Activity: Copies of all lines containing the string "yield" are needed from the data below.

-- Records provided follows --

DFT results

With r2SCAN meta-GGA, we obtain for Fe4Ge2Si2Zr3 in Immm a magnetic moment per atom of 0.00 μ_B/atom.
Calculations on BeSO4 in R32 with r2SCAN+rVV10 yield a magnetic moment per atom of 0.00 μ_B/atom.
Calculations on C5Si3 in I-42m with r2SCAN meta-GGA yield a magnetic moment per atom of 0.00 μ_B/atom.
With r2SCAN meta-GGA, we obtain for P3Sc4 in I-43d a magnetic moment per atom of 0.00 μ_B/atom.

-- Records provided concluded --

Response to the task:
Calculations on BeSO4 in R32 with r2SCAN+rVV10 yield a magnetic moment per atom of 0.00 μ_B/atom.
Calculations on C5Si3 in I-42m with r2SCAN meta-GGA yield a magnetic moment per atom of 0.00 μ_B/atom.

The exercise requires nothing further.